**ASSIGNMENT:** Exactly the lines from the one that holds "Eg 3.15 eV |" to the end of the data below: retype these and nothing else.

**DATA SECTION:**
| crystal | symmetry | functional | result |
|---|---|---|---|
| MoCoF₆ | P1̄ | ML-HSE | ε∞ 2.62 |
| La₂BiO₅ | C2 | ML-r²SCAN | conduction-band effective mass 1.46 m0 |
| Sb5O7Cl | P21/c | ML-r2SCAN+rVV10 | predicted Eg 3.15 eV |
| Li3GdBr6 | C2 | ML-r2SCAN+rVV10 | formation energy -1.90 eV/atom |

**RESPONSE AREA:**
| Sb5O7Cl | P21/c | ML-r2SCAN+rVV10 | predicted Eg 3.15 eV |
| Li3GdBr6 | C2 | ML-r2SCAN+rVV10 | formation energy -1.90 eV/atom |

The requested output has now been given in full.